Description of the task
Given the records below, would you repeat exactly the lines that begin at the one containing "Si 1.017 6.585 11.943" and end at the one containing "H 9.889 6.607 16.282", inclusive?

Input records
Relaxed structures from a DFT study of SiH2Cl adsorbed on Si-terminated C54-TiSi2(111) precovered with 8.8 Br per nm²

They can include metastable forms and reference structures, such as a clean host or a free molecule. Learned potentials proposed many of the starting structures, and made any amorphous part.

A slab (Br12ClH2Si49Ti24), relaxed in rev-vdW-DF2 with the first 30 atoms held:
88
Lattice="11.8869 0 0 -3.2621 11.4608 0 0 0 25" pbc="T T F"
Si 0.07 2.651 6
Si 6.014 2.651 6
Si 2.945 6.471 6
Si 8.889 6.471 6
Si -0.123 10.292 6
Si 5.82 10.292 6
Si 3.042 1.896 6.934
Si 8.986 1.896 6.934
Si -0.026 5.716 6.934
Si 5.917 5.716 6.934
Si 2.849 9.536 6.934
Si 8.792 9.536 6.934
Ti 5.072 0.384 7.256
Ti 11.016 0.384 7.256
Ti 2.004 4.204 7.256
Ti 7.947 4.204 7.256
Ti -1.065 8.024 7.256
Ti 4.879 8.024 7.256
Ti -0.968 3.448 8.19
Ti 4.975 3.448 8.19
Ti 1.907 7.269 8.19
Ti 7.85 7.269 8.19
Ti -1.162 11.089 8.19
Ti 4.782 11.089 8.19
Si 1.062 1.936 8.512
Si 7.005 1.936 8.512
Si 3.937 5.757 8.512
Si 9.88 5.757 8.512
Si 0.868 9.577 8.512
Si 6.812 9.577 8.512
Si 3.922 1.232 9.436
Si 9.905 1.24 9.403
Si 0.924 5.02 9.399
Si 6.879 5.029 9.411
Si -2.124 8.806 9.405
Si 3.774 8.779 9.418
Si 8.608 11.119 9.63
Si 2.628 11.218 9.615
Si 2.921 3.515 9.711
Si 8.827 3.485 9.708
Si -0.149 7.254 9.685
Si 5.784 7.271 9.729
Si -0.016 2.672 10.466
Si 5.982 2.745 10.647
Si 2.782 6.478 10.6
Si -0.169 10.301 10.689
Si 5.91 10.396 10.737
Si 8.839 6.434 10.868
Ti 7.955 1.172 11.045
Ti -1.005 4.949 11.04
Ti 4.896 5.054 11.014
Ti 7.745 8.732 10.966
Ti 1.778 8.758 11.078
Ti 2.009 1.177 11.202
Si 3.743 10.231 11.549
Ti -1.192 8.009 11.845
Si -2.321 10.283 11.767
Ti 4.951 0.3 11.941
Ti 10.948 0.436 11.939
Si 4.028 2.709 12.044
Ti 7.818 4.158 12.013
Ti 2.028 4.259 12.005
Ti 4.673 7.888 11.978
Si 9.882 2.719 12.171
Si 0.784 6.462 12.19
Si 6.901 6.519 12.292
Si 0.301 2.555 12.801
Br 4.051 5.579 13.414
Si 7.319 8.908 13.428
Si 5.848 3.128 13.51
Br 7.036 0.833 13.596
Si 2.241 7.66 13.587
Br 2.908 0.689 13.688
Si 1.365 9.863 13.765
Br -0.998 8.936 14.242
Br 5.02 9.105 14.291
Br 9.01 3.565 14.356
Br 7.722 11.238 14.459
Si 7.698 6.875 14.631
Br 1.222 3.697 14.656
H -1.024 6.026 15.139
Br 5.316 3.07 15.726
Br 2.147 6.966 15.767
Si 9.676 6.444 15.928
Br 1.799 10.537 15.905
Br 6.21 6.537 16.293
H -1.98 7.698 16.7
Cl 9.327 5 17.376

A slab (Br12ClH2Si49Ti24), relaxed in rev-vdW-DF2 with the first 30 atoms held:
88
Lattice="11.8869 0 0 -3.2621 11.4608 0 0 0 25" pbc="T T F"
Si 0.07 2.651 6
Si 6.014 2.651 6
Si 2.945 6.471 6
Si 8.889 6.471 6
Si -0.123 10.292 6
Si 5.82 10.292 6
Si 3.042 1.896 6.934
Si 8.986 1.896 6.934
Si -0.026 5.716 6.934
Si 5.917 5.716 6.934
Si 2.849 9.536 6.934
Si 8.792 9.536 6.934
Ti 5.072 0.384 7.256
Ti 11.016 0.384 7.256
Ti 2.004 4.204 7.256
Ti 7.947 4.204 7.256
Ti -1.065 8.024 7.256
Ti 4.879 8.024 7.256
Ti -0.968 3.448 8.19
Ti 4.975 3.448 8.19
Ti 1.907 7.269 8.19
Ti 7.85 7.269 8.19
Ti -1.162 11.089 8.19
Ti 4.782 11.089 8.19
Si 1.062 1.936 8.512
Si 7.005 1.936 8.512
Si 3.937 5.757 8.512
Si 9.88 5.757 8.512
Si 0.868 9.577 8.512
Si 6.812 9.577 8.512
Si 9.927 1.187 9.398
Si 0.969 4.983 9.43
Si 6.875 5.012 9.406
Si -2.142 8.834 9.437
Si 3.787 8.878 9.45
Si 4.009 1.214 9.451
Si 2.948 3.427 9.735
Si 8.832 3.454 9.671
Si -0.139 7.23 9.691
Si 5.761 7.323 9.667
Si 2.699 11.12 9.733
Si 8.62 11.089 9.693
Si 5.835 2.63 10.635
Si 2.893 6.565 10.643
Si 5.759 10.314 10.597
Si -0.149 10.353 10.56
Si 8.886 6.541 10.723
Si 0.022 2.648 10.754
Ti 1.991 1.094 10.966
Ti -1.054 4.951 10.954
Ti 4.895 4.991 10.99
Ti 1.766 8.788 11.045
Ti 7.746 8.793 11.044
Ti 7.945 1.133 11.058
Si 6.773 6.421 11.803
Ti 1.888 4.117 11.902
Ti 7.802 4.158 11.921
Ti -1.069 7.988 11.935
Ti 10.905 0.346 11.99
Ti 4.9 0.468 12.006
Si 9.828 2.694 11.967
Ti 4.8 8.064 11.953
Si 0.925 6.464 12.083
Si -2.202 10.256 12.104
Si 3.645 10.314 12.159
Si 3.497 5.689 12.929
Si 5.293 3.678 13.118
Si 0.097 10.077 13.097
Br 2.76 1.946 13.233
Si 6.868 1.99 13.185
Si 5.733 10.656 13.196
Si 10.232 5.565 13.305
Br 6.978 7.892 13.633
Si 0.283 4.308 13.852
Br 8.757 10.814 14.225
Br 10.742 2.263 14.257
Br 2.499 10.725 14.308
Br 8.328 4.847 14.439
Br 3.652 7.463 14.41
Br -1.54 7.556 14.495
Br 7.398 1.886 15.424
Si 4.683 3.97 15.45
H 3.482 4.847 15.524
Br -0.27 10.277 15.524
Br 5.679 10.29 15.529
Br 0.66 4.767 16.061
H 5.799 4.625 16.195
Cl 4.079 2.26 16.449

A slab (Br12ClH2Si49Ti24), relaxed in rev-vdW-DF2 with the first 30 atoms held:
88
Lattice="11.8869 0 0 -3.2621 11.4608 0 0 0 25" pbc="T T F"
Si 0.07 2.651 6
Si 6.014 2.651 6
Si 2.945 6.471 6
Si 8.889 6.471 6
Si -0.123 10.292 6
Si 5.82 10.292 6
Si 3.042 1.896 6.934
Si 8.986 1.896 6.934
Si -0.026 5.716 6.934
Si 5.917 5.716 6.934
Si 2.849 9.536 6.934
Si 8.792 9.536 6.934
Ti 5.072 0.384 7.256
Ti 11.016 0.384 7.256
Ti 2.004 4.204 7.256
Ti 7.947 4.204 7.256
Ti -1.065 8.024 7.256
Ti 4.879 8.024 7.256
Ti -0.968 3.448 8.19
Ti 4.975 3.448 8.19
Ti 1.907 7.269 8.19
Ti 7.85 7.269 8.19
Ti -1.162 11.089 8.19
Ti 4.782 11.089 8.19
Si 1.062 1.936 8.512
Si 7.005 1.936 8.512
Si 3.937 5.757 8.512
Si 9.88 5.757 8.512
Si 0.868 9.577 8.512
Si 6.812 9.577 8.512
Si 9.923 1.234 9.419
Si 6.863 5.027 9.403
Si 0.925 5.053 9.393
Si -2.138 8.807 9.445
Si 3.802 8.878 9.434
Si 3.949 1.233 9.466
Si 2.884 3.51 9.674
Si 8.853 3.487 9.7
Si -0.197 7.288 9.681
Si 5.803 7.291 9.721
Si 8.631 11.116 9.657
Si 2.703 11.167 9.694
Si 2.958 6.649 10.486
Si 0.005 2.67 10.564
Si 5.987 2.738 10.612
Si 8.78 6.396 10.736
Si -0.11 10.334 10.745
Si 5.824 10.374 10.7
Ti -1.001 4.953 11.03
Ti 4.886 5.051 11.025
Ti 7.973 1.182 11.053
Ti 7.747 8.706 11.062
Ti 1.85 8.841 11.233
Ti 2.02 1.168 11.262
Si -2.256 10.265 11.823
Ti 10.932 0.355 11.928
Ti 5.003 0.497 11.933
Si 1.017 6.585 11.943
Si 3.765 10.284 11.894
Si 3.968 2.869 11.985
Ti 7.858 4.134 11.964
Ti 1.78 4.152 11.97
Ti -1.249 7.874 11.971
Ti 4.751 7.947 11.979
Si 9.941 2.662 12.196
Si 6.778 6.399 12.228
Si 3.187 6.146 12.938
Si 0.342 2.304 13.109
Si 5.871 3.264 13.257
Si 6.919 9.168 13.337
Si 8.511 7.381 13.483
Br 7.188 0.465 13.61
Br -0.675 5.704 13.564
Br 3.14 0.656 13.677
Si 1.474 9.108 14.032
Br 8.895 3.524 14.328
Br -0.968 9.07 14.396
Br 2.697 4.261 14.458
Br 7.251 11.158 14.482
Br 5.103 8.4 14.603
Br 0.31 2.256 15.448
Br 1.866 7.272 15.427
Br 5.665 3.014 15.535
Br 1.913 10.54 15.823
Si 8.622 7.272 15.866
H 9.889 6.607 16.282
H 8.512 8.631 16.472
Cl 7.06 6.134 16.606

A slab (Br12Si48Ti24), relaxed in rev-vdW-DF2 with the first 30 atoms held:
84
Lattice="11.8869 0 0 -3.2621 11.4608 0 0 0 25" pbc="T T F"
Si 0.07 2.651 6
Si 6.014 2.651 6
Si 2.945 6.471 6
Si 8.889 6.471 6
Si -0.123 10.292 6
Si 5.82 10.292 6
Si 3.042 1.896 6.934
Si 8.986 1.896 6.934
Si -0.026 5.716 6.934
Si 5.917 5.716 6.934
Si 2.849 9.536 6.934
Si 8.792 9.536 6.934
Ti 5.072 0.384 7.256
Ti 11.016 0.384 7.256
Ti 2.004 4.204 7.256
Ti 7.947 4.204 7.256
Ti -1.065 8.024 7.256
Ti 4.879 8.024 7.256
Ti -0.968 3.448 8.19
Ti 4.975 3.448 8.19
Ti 1.907 7.269 8.19
Ti 7.85 7.269 8.19
Ti -1.162 11.089 8.19
Ti 4.782 11.089 8.19
Si 1.062 1.936 8.512
Si 7.005 1.936 8.512
Si 3.937 5.757 8.512
Si 9.88 5.757 8.512
Si 0.868 9.577 8.512
Si 6.812 9.577 8.512
Si 3.949 1.223 9.442
Si 9.898 1.238 9.41
Si 0.909 5.032 9.407
Si 6.863 5.036 9.395
Si -2.106 8.8 9.412
Si 3.78 8.836 9.438
Si 8.601 11.106 9.627
Si 2.906 3.511 9.699
Si 8.835 3.491 9.71
Si -0.138 7.28 9.732
Si 5.748 7.27 9.716
Si 2.68 11.165 9.69
Si -0.015 2.686 10.468
Si 5.995 2.736 10.614
Si 2.779 6.487 10.597
Si 8.82 6.449 10.706
Si -0.117 10.315 10.725
Si 5.837 10.378 10.69
Ti 7.74 8.74 10.911
Ti 4.895 5.032 11.023
Ti 7.966 1.174 11.065
Ti -1.013 4.96 11.076
Ti 1.839 8.789 11.135
Ti 2.005 1.171 11.195
Si -2.269 10.278 11.742
Si 3.796 10.252 11.825
Ti 10.931 0.362 11.947
Ti -1.274 7.927 11.945
Ti 4.974 0.349 11.992
Si 3.989 2.719 11.979
Ti 7.851 4.187 11.978
Ti 1.98 4.252 11.991
Ti 4.671 7.873 12.025
Si 6.862 6.502 12.133
Si 9.853 2.671 12.188
Si 0.826 6.507 12.198
Si 0.289 2.498 12.792
Si 5.906 3.137 13.284
Si 7.29 8.919 13.337
Br 3.974 5.541 13.384
Br 7.268 0.424 13.645
Si 8.756 6.921 13.575
Si 2.32 7.733 13.6
Br 2.9 0.732 13.719
Si 1.325 9.889 13.828
Br 9.05 3.586 14.332
Br -0.815 8.914 14.345
Br 7.679 11.129 14.468
Br 1.155 3.716 14.631
Br 5.321 8.522 14.58
Br 5.527 3.186 15.552
Br 2.18 6.978 15.755
Br 8.669 6.688 15.87
Br 1.847 10.579 15.949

Task solution
Si 1.017 6.585 11.943
Si 3.765 10.284 11.894
Si 3.968 2.869 11.985
Ti 7.858 4.134 11.964
Ti 1.78 4.152 11.97
Ti -1.249 7.874 11.971
Ti 4.751 7.947 11.979
Si 9.941 2.662 12.196
Si 6.778 6.399 12.228
Si 3.187 6.146 12.938
Si 0.342 2.304 13.109
Si 5.871 3.264 13.257
Si 6.919 9.168 13.337
Si 8.511 7.381 13.483
Br 7.188 0.465 13.61
Br -0.675 5.704 13.564
Br 3.14 0.656 13.677
Si 1.474 9.108 14.032
Br 8.895 3.524 14.328
Br -0.968 9.07 14.396
Br 2.697 4.261 14.458
Br 7.251 11.158 14.482
Br 5.103 8.4 14.603
Br 0.31 2.256 15.448
Br 1.866 7.272 15.427
Br 5.665 3.014 15.535
Br 1.913 10.54 15.823
Si 8.622 7.272 15.866
H 9.889 6.607 16.282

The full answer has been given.